Exercise brief → Where a line of the records contains the word "cell", show that line.

···

Relaxed structures: amorphous In74Ge10Si9Zr7 oxide

A learned potential made each cell by melting and quenching, and DFT then relaxed it at 0 K.

A cell of the glass, with its volume free (Ge4In28O62Si3Zr3), relaxed in r2SCAN+rVV10:
100
Lattice="10.921 0 0 0 10.921 0 0 0 10.921" pbc="T T T"
O 9.275 4.771 0.268
O 7.746 10.918 0.317
In 4.323 10.725 0.446
O 0.551 2.787 0.506
In 1.526 7.362 0.53
O 3.981 5.759 0.632
In 4.999 3.91 0.656
O 5.252 1.688 0.813
O 10.894 10.715 0.929
In 8.678 6.54 1.106
O 8.359 8.609 1.081
Ge 9.97 3.506 1.209
O 3.068 8.521 1.233
In 2.046 4.4 1.278
In 5.116 7.361 1.348
In 1.479 1.123 1.536
O 8.731 2.308 1.734
O 10.731 7.119 1.829
O 5.495 9.396 1.775
O 6.829 6.275 2.059
In 10.217 9.126 2.137
O 3.284 0.248 2.253
In 7.252 10.143 2.387
O 2.644 2.837 2.481
O 10.679 4.329 2.626
O 5.231 3.834 2.671
O 2.02 5.977 2.686
In 4.596 1.888 3.003
In 2.767 9.326 3.127
O 6.649 1.139 3.234
O 0.436 1.487 3.284
Ge 8.03 2.241 3.383
O 8.951 10.111 3.461
O 0.795 9.561 3.597
Zr 0.192 5.958 3.738
O 4.699 7.14 3.675
In 6.23 5.275 3.802
O 7.779 3.892 3.897
O 9.379 7.07 3.943
In 10.421 0.161 4.518
In 1.742 2.502 4.453
In 3.15 5.81 4.451
O 4.054 9.65 4.718
O 9.019 1.873 4.767
O 3.631 1.729 4.905
O 1.461 4.447 5.027
Ge 5.13 8.246 5.032
O 6.803 8.683 4.97
O 1.601 7.089 5.061
O 4.635 4.679 5.17
Ge 8.765 6.664 5.534
O 9.937 5.212 5.692
O 7.273 5.777 5.68
In 8.349 3.682 5.97
O 0.781 1.314 6.121
In 3.983 0.254 6.265
O 4.291 7.521 6.414
O 6.179 0.187 6.489
O 9.571 10.769 6.489
In 7.768 9.652 6.637
O 6.562 2.884 6.67
O 9.1 7.889 6.722
In 2.102 7.957 6.9
In 4.62 3.876 7.035
In 0.767 4.766 6.997
Si 10.515 0.985 7.182
O 9.499 2.289 7.393
Si 6.199 1.499 7.488
O 0.605 9.241 7.551
O 3.28 9.839 7.643
O 4.573 1.801 7.733
O 2.599 4.022 7.841
O 0.6 6.592 7.823
O 6.795 8.548 8.081
O 8.489 4.428 8.2
O 5.117 5.347 8.436
In 4.801 8.316 8.475
Zr 10.188 7.908 8.59
O 0.278 0.824 8.694
O 0.127 3.731 8.737
O 7.098 1.189 8.75
Si 9.483 3.278 8.757
O 2.964 7.536 8.955
O 8.999 9.677 9.032
In 1.728 10.02 9.129
In 7.041 5.63 9.287
In 1.78 2.527 9.409
In 3.225 5.493 9.462
O 8.632 7.066 9.753
O 5.361 9.872 9.858
O 9.178 2.343 10.054
Zr 7.302 9.035 10.102
O 0.477 8.613 10.154
In 9.692 0.265 10.295
O 6.064 7.32 10.323
O 2.449 0.621 10.388
O 3.203 3.502 10.51
O 6.671 3.93 10.454
O 1.389 5.552 10.588
In 7.093 1.915 10.694

A cell of the glass, with its volume free (Ge4In28O62Si4Zr2), relaxed in r2SCAN+rVV10:
100
Lattice="10.9122 0 0 0 10.9122 0 0 0 10.9122" pbc="T T T"
O 5.758 2.025 0.02
In 4.196 3.527 0.045
In 6.953 6.221 0.015
In 9.924 4.473 0.055
O 7.875 0.713 0.169
In 10.582 8.259 0.749
In 9.866 1.046 0.805
O 3.342 9.821 0.753
In 2.216 0.706 1.043
O 0.989 4.8 1.035
O 7.291 7.967 1.152
O 1.546 7.612 1.584
O 3.442 2.34 1.656
O 9.909 9.989 1.696
O 8.818 3.746 1.792
In 6.91 1.194 1.985
O 0.424 1.786 2.109
O 6.829 5.581 2.1
O 5.742 10.426 2.299
O 6.277 3.083 2.533
O 9.801 7.107 2.476
In 1.79 3.342 2.592
Si 7.486 4.214 2.63
O 4.57 7.457 2.68
In 0.762 6.131 2.832
In 2.752 8.795 2.828
O 1.697 10.576 2.812
O 8.856 1.182 2.925
O 3.614 4.619 2.891
In 6.644 7.475 3.078
Zr 10.687 10.633 3.472
In 4.504 2.715 3.723
Ge 3.905 6.146 3.669
In 9.819 2.929 3.797
O 0.432 4.334 3.774
Si 5.376 10.362 3.884
O 0.387 8.719 4.077
O 8.026 4.177 4.155
O 2.406 6.891 4.227
Ge 9.683 7.75 4.154
O 2.588 2.305 4.303
O 5.562 0.968 4.434
O 3.982 9.702 4.363
O 8.033 7.078 4.538
O 6.536 9.367 4.542
O 9.096 9.45 4.634
O 5.278 5.904 4.753
O 10.749 1.167 4.961
O 10.505 6.539 5.2
O 5.484 3.332 5.521
Si 7.783 9.734 5.581
O 7.89 0.419 5.841
In 8.527 5.38 5.831
In 1.763 1.238 5.903
O 9.809 3.555 5.996
Si 5.472 4.884 6.04
In 0.999 7.886 6.181
O 1.799 9.854 6.293
In 6.072 1.491 6.556
In 9.446 1.61 6.674
In 3.75 9.8 6.73
O 3.652 1.158 6.864
O 6.744 5.303 6.878
O 7.717 8.803 6.937
O 4.134 4.975 6.968
O 5.688 10.348 7.079
O 1.559 3.016 7.185
In 0.341 4.764 7.15
O 10.429 8.686 7.414
O 9.45 5.723 7.63
O 1.57 6.425 7.648
O 4.838 7.935 7.606
O 0.13 0.902 7.776
In 3.523 3.126 7.836
O 7.846 2.022 7.898
Ge 6.289 8.865 8.081
O 5.442 2.373 8.438
In 9.237 7.468 8.611
In 4.373 6.161 8.693
In 0.167 10.038 8.809
O 3.28 10.004 8.926
O 7.157 7.627 9.216
In 0.846 2.267 9.25
O 0.344 4.272 9.282
O 3.049 4.54 9.442
In 4.657 0.642 9.478
O 6.06 9.959 9.547
Zr 7.457 2.596 9.746
O 2.963 1.9 9.903
In 1.484 5.98 9.971
O 1.129 8.646 10.027
O 9.411 9.217 9.964
O 9.589 2.447 10.184
O 7.928 4.515 10.189
O 3.31 7.216 10.162
Ge 2.857 8.902 10.245
O 5.325 5.202 10.313
O 10.237 6.559 10.422
O 0.67 0.508 10.494
In 7.584 9.561 10.872

A cell of the glass, with its volume free (Ge4In28O62Si3Zr3), relaxed in r2SCAN+rVV10:
100
Lattice="10.8731 0 0 0 10.8731 0 0 0 10.8731" pbc="T T T"
O 5.221 4.738 0.108
O 0.128 6.492 0.16
O 2.211 3.908 0.281
Si 2.532 10.105 0.344
Ge 3.586 5.05 0.714
In 6.861 5.888 0.68
O 9.215 9.335 0.657
O 9.432 4.144 0.876
O 4.062 9.816 0.867
O 0.3 1.72 1.04
O 6.725 10.459 0.954
In 5.045 0.88 1.206
In 1.529 7.685 1.183
O 8.631 6.83 1.318
O 6.068 7.775 1.503
O 1.47 9.844 1.586
O 3.23 6.546 1.784
In 8.056 3.042 2.039
In 1.774 2.79 2.104
In 10.146 5.536 2.182
O 3.151 1.17 2.274
In 8.051 8.663 2.35
O 3.595 4.094 2.38
In 10.729 0.257 2.454
O 6.229 1.936 2.55
O 6.684 4.73 2.559
O 8.848 1.233 2.824
In 4.566 8.327 2.785
O 0.401 7.199 2.882
O 0.951 4.503 3.156
O 9.968 9.456 3.42
O 4.675 10.359 3.409
In 5.154 3.375 3.633
O 9.007 4.334 3.619
Si 3.538 0.583 3.809
O 0.734 1.685 3.77
In 2.724 5.622 3.779
O 3.043 7.715 3.994
Si 10.38 7.999 4.027
O 7.197 9.63 4.015
In 7.299 0.853 4.139
O 8.942 7.214 4.063
O 6.05 7.246 4.188
In 7.448 5.589 4.42
O 4.029 1.871 4.63
In 10.506 3.413 4.651
O 2.334 10.707 4.699
O 4.684 4.98 4.846
O 6.682 2.796 5.12
Ge 6.358 8.607 5.223
O 0.413 8.03 5.361
In 2.694 8.843 5.614
Zr 0.951 1.081 5.864
O 9.872 1.815 5.912
O 1.395 3.098 5.917
O 2.411 5.581 5.854
O 4.834 9.235 5.913
O 7.167 0.517 6.218
O 10.436 4.892 6.267
O 7.395 5.37 6.482
O 7.229 8.469 6.74
Ge 6.347 2.197 6.769
Zr 4.245 4.953 6.781
Ge 1.262 4.641 6.877
O 10.712 10.413 6.873
In 8.95 0.629 7.449
In 10.827 7.826 7.353
O 5.029 1.139 7.467
O 2.034 8.8 7.538
O 1.991 1.023 7.612
In 5.881 10.121 7.587
O 5.38 3.55 7.678
O 4.816 6.584 7.715
In 8.934 4.546 7.757
O 7.767 2.552 7.893
O 2.678 4.014 8.024
O 1.203 6.191 7.988
In 6.976 6.769 8.017
O 9.232 6.742 8.307
In 3.459 1.967 8.682
In 3.251 7.649 8.782
In 0.907 10.498 8.792
O 7.55 10.455 8.8
O 10.636 3.865 8.879
O 4.739 9.113 8.993
O 10.54 8.849 9.198
O 10.016 0.831 9.365
O 7.49 5 9.461
In 6.415 3.232 9.657
In 1.202 5.119 9.765
O 7.244 7.599 9.955
O 2.349 0.473 10.207
O 3.025 6.132 10.178
O 4.862 1.954 10.261
Zr 9.369 7.634 10.259
O 2.178 8.746 10.338
In 10.062 2.648 10.442
In 8.352 0.136 10.603
In 5.85 8.999 10.663
O 7.903 2.195 10.864

A cell of the glass, with its volume free (Ge3In28O62Si4Zr3), relaxed in r2SCAN+rVV10:
100
Lattice="10.9147 0 0 0 10.9147 0 0 0 10.9147" pbc="T T T"
O 4.289 7.354 0.016
In 3.036 9.009 0.345
O 6.259 2.026 0.474
O 5.728 4.877 0.458
O 3.311 2.071 0.557
O 0.661 3.127 0.683
O 10.261 9.169 0.661
Ge 1.278 4.798 0.848
O 8.882 0.945 0.893
O 4.732 10.222 0.909
O 2.999 4.954 1.062
O 1.615 10.854 1.235
Zr 8.505 9.902 1.417
In 9.636 2.839 1.694
In 4.837 6.353 1.727
O 6.721 8.724 1.927
O 2.051 8.198 1.974
O 0.682 5.727 2.193
O 9.008 4.769 2.368
In 2.356 1.375 2.513
In 6.14 1.81 2.543
In 0.614 9.554 2.631
Ge 5.224 9.886 2.551
O 8.779 7.762 2.765
O 6.536 6.309 3.116
O 9.631 10.355 3.088
O 4.243 0.551 3.229
O 0.124 2.103 3.182
Si 7.216 7.802 3.219
O 4.517 8.398 3.173
O 6.689 10.816 3.195
O 8.084 2.433 3.251
O 5.528 3.584 3.442
Zr 9.969 6.227 3.371
In 2.071 6.822 3.537
O 2.725 3.136 3.636
O 3.906 5.747 3.651
In 7.467 4.409 3.885
O 0.231 7.917 4.087
O 1.634 10.696 4.196
In 9.443 1.057 4.31
Ge 4.065 4.089 4.279
O 0.589 5.25 4.734
O 6.864 8.473 4.669
In 0.908 3.198 4.814
O 8.818 5.68 4.972
In 4.771 7.693 5.23
O 2.718 7.677 5.291
In 3.299 0.505 5.352
In 6.538 10.547 5.525
O 8.035 0.938 5.835
In 1.139 8.945 5.788
O 5.169 1.321 5.87
O 10.339 2.187 5.924
O 7.06 3.958 5.992
O 4.092 4.094 6.035
O 4.682 9.695 6.036
O 2.076 2.112 6.197
In 10.531 5.897 6.491
O 10.275 9.905 6.677
O 5.6 6.625 6.754
O 9.015 7.479 6.774
In 8.549 2.742 6.95
In 7.529 5.955 6.91
O 2.087 10.466 6.955
In 5.574 2.864 7.137
O 0.751 7.449 7.288
In 0.36 0.835 7.493
Si 9.296 8.88 7.516
In 2.678 3.524 7.66
O 9.263 4.688 7.7
O 1.06 4.843 7.694
O 7.82 9.613 7.69
In 3.763 9.686 7.954
O 3.317 7.721 8.2
O 9.554 1.802 8.545
O 7.058 3.127 8.639
O 1.26 2.368 8.838
O 4.25 2.553 8.813
Zr 1.781 6.616 8.775
O 6.394 0.498 8.947
In 5.065 6.845 8.934
O 5.569 8.972 8.907
O 3.461 5.182 8.975
O 7.057 6.258 8.996
O 9.809 8.566 9.028
Si 6.904 9.849 9.038
In 10.588 3.777 9.188
O 0.288 10.71 9.518
O 3.198 10.637 9.715
In 7.994 1.599 10.007
O 1.326 8.288 10.048
Si 10.882 9.206 10.055
In 7.359 4.648 10.152
O 0.662 5.444 10.238
In 4.814 0.897 10.376
O 7.731 9.809 10.417
In 1.625 1.147 10.453
In 4.098 3.868 10.564
O 8.995 3.552 10.65

A cell of the glass, with its volume free (Ge4In28O60Si3Zr2), relaxed in r2SCAN+rVV10:
97
Lattice="10.8167 0 0 0 10.8167 0 0 0 10.8167" pbc="T T T"
In 2.93 0.763 0.08
Si 9.387 10.535 0.204
In 4.061 7.704 0.274
Ge 3.988 4.187 0.44
O 9.991 9.011 0.434
In 7.06 1.962 0.619
In 8.822 7.196 0.65
O 5.825 8.761 0.712
O 7.841 10.573 0.733
O 4.96 5.837 0.937
O 1.674 7.469 0.87
O 10.157 0.869 1.057
In 1.251 5.45 1.061
O 5.536 3.363 1.171
O 3.221 9.576 1.376
O 7.93 5.414 1.617
O 2.82 4.337 1.893
O 2.37 1.277 1.971
O 5.896 0.775 2.205
O 8.306 2.46 2.288
Si 9.838 1.792 2.376
O 10.803 3.131 2.379
O 8.05 8.05 2.369
In 1.687 8.637 2.574
Zr 6.56 9.435 2.555
O 0.138 5.938 2.889
In 6.439 6.129 2.946
In 3.801 0.206 2.998
In 9.279 4.623 3.02
In 2.096 2.907 3.217
O 5.305 7.76 3.178
In 5.963 2.455 3.556
O 9.966 0.909 3.718
O 0.008 8.918 3.663
O 2.469 6.986 3.858
O 6.13 4.417 4.056
O 5.194 9.983 4.128
O 3.995 2.067 4.189
O 2.583 9.763 4.174
O 8.168 6.148 4.339
Ge 1.103 6.053 4.415
O 7.756 9.74 4.355
In 9.144 8.073 4.582
O 1.445 1.704 4.839
O 1.582 4.414 4.795
In 4.003 8.149 4.813
O 9.387 3.772 4.915
In 0.802 10.445 5.031
In 8.725 0.823 5.369
O 7.055 2.198 5.459
In 7.56 4.446 5.618
O 0.001 6.716 5.642
In 0.271 3.152 5.915
In 6.25 9.742 5.893
O 9.904 9.826 6.01
In 3.212 1.666 6.157
O 5.804 7.774 6.233
O 3.041 8.278 6.631
O 4.72 0.167 6.795
O 9.878 1.791 6.911
O 8.699 7.362 6.926
O 7.616 0.019 6.991
O 1.764 0.113 6.955
O 4.828 2.825 7.192
O 6.401 4.998 7.29
O 1.763 2.691 7.392
O 3.617 4.944 7.478
Ge 10.349 6.572 7.463
In 6.306 1.492 7.567
Si 5.024 4.283 7.877
In 9.06 9.431 7.859
O 9.473 5.016 7.962
O 1.138 5.858 7.977
Zr 6.711 7.101 8
In 3.233 9.907 7.987
In 3.068 6.809 8.057
In 0.369 1.203 8.41
O 10.558 8.05 8.53
O 7.176 8.948 8.665
In 2.023 4.04 8.886
O 5.026 7.06 9.022
O 9.541 0.021 9.419
O 2.818 8.349 9.425
O 5.228 4.191 9.484
O 6.706 1.256 9.555
O 0.159 3.156 9.572
Ge 9.656 4.328 9.616
O 4.289 10.734 9.584
O 1.423 10.768 9.72
O 7.758 6.538 9.797
In 6.206 10.104 10.031
In 0.932 8.717 10.107
O 8.185 3.568 10.191
O 3.136 2.81 10.349
O 2.783 5.375 10.318
In 6.691 5.011 10.722
O 10.258 5.594 10.789

A cell of the glass, with its volume free (Ge4In28O62Si3Zr3), relaxed in r2SCAN+rVV10:
100
Lattice="10.9472 0 0 0 10.9472 0 0 0 10.9472" pbc="T T T"
O 6.25 4.079 0.067
In 10.569 5.2 0.188
O 3.517 5.665 0.286
Si 7.445 3.043 0.493
O 0.742 1.004 0.628
O 7.17 6.587 0.597
O 7.679 9.366 0.746
O 3.496 1.567 0.871
In 2.946 3.559 0.931
O 8.97 3.617 0.881
O 4.933 7.934 0.924
O 9.053 0.684 1.059
O 5.677 10.676 1.207
O 0.94 4.087 1.355
Zr 5.502 5.702 1.351
In 8.933 7.706 1.398
O 2.452 9.641 1.426
In 0.401 10.078 1.477
Ge 7.411 0.201 1.62
O 6.939 2.021 1.697
In 10.543 2.241 1.815
O 9.913 5.933 2.197
In 3.857 0.183 2.309
O 4.334 3.981 2.365
In 3.212 7.969 2.397
In 6.205 8.781 2.399
O 10.111 8.909 2.644
O 6.706 4.611 2.703
O 4.621 6.529 3.032
In 0.702 5.355 3.217
O 7.528 7.42 3.163
O 10.901 0.546 3.271
O 7.487 10.481 3.261
In 8.582 4.55 3.356
In 5.832 2.796 3.53
O 4.541 9.246 3.489
O 10.349 3.488 3.569
O 1.853 7.037 3.718
O 5.005 0.951 3.945
O 2.04 4.014 4.13
O 2.667 10.764 4.086
In 9.316 10.079 4.243
In 3.826 5.114 4.305
O 7.755 2.715 4.54
Ge 1.092 0.177 4.591
Ge 7.544 7.279 4.907
O 8.266 5.689 5.142
O 4.897 3.611 5.28
Zr 4.614 10.298 5.281
In 0.527 3.424 5.461
O 8.579 8.581 5.519
O 0.283 9.812 5.47
O 0.205 5.61 5.71
O 9.084 0.689 5.832
O 0.995 1.41 5.829
O 6.12 7.528 5.83
Si 8.33 2.146 5.94
In 1.74 7.216 5.882
O 3.392 5.984 6.149
O 3.576 8.709 6.372
In 3.666 2.584 6.52
O 9.557 3.235 6.478
O 6.247 10.366 6.467
O 3.772 0.552 6.674
In 9.41 5.512 6.87
O 1.835 3.364 7.156
In 10.826 0.143 7.255
O 7.339 2.181 7.253
In 4.782 6.966 7.371
In 7.689 9.143 7.4
O 1.109 7.98 7.717
O 9.008 7.215 7.971
In 5.682 0.662 8.095
In 2.857 9.385 8.174
O 9.585 9.663 8.217
O 4.691 2.464 8.367
O 8.167 4.693 8.472
In 9.2 2.942 8.696
Ge 1.622 4 8.747
O 5.646 5.625 8.672
O 6.325 8.13 8.675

···

Answer for the task →
A learned potential made each cell by melting and quenching, and DFT then relaxed it at 0 K.
A cell of the glass, with its volume free (Ge4In28O62Si3Zr3), relaxed in r2SCAN+rVV10:
A cell of the glass, with its volume free (Ge4In28O62Si4Zr2), relaxed in r2SCAN+rVV10:
A cell of the glass, with its volume free (Ge4In28O62Si3Zr3), relaxed in r2SCAN+rVV10:
A cell of the glass, with its volume free (Ge3In28O62Si4Zr3), relaxed in r2SCAN+rVV10:
A cell of the glass, with its volume free (Ge4In28O60Si3Zr2), relaxed in r2SCAN+rVV10:
A cell of the glass, with its volume free (Ge4In28O62Si3Zr3), relaxed in r2SCAN+rVV10:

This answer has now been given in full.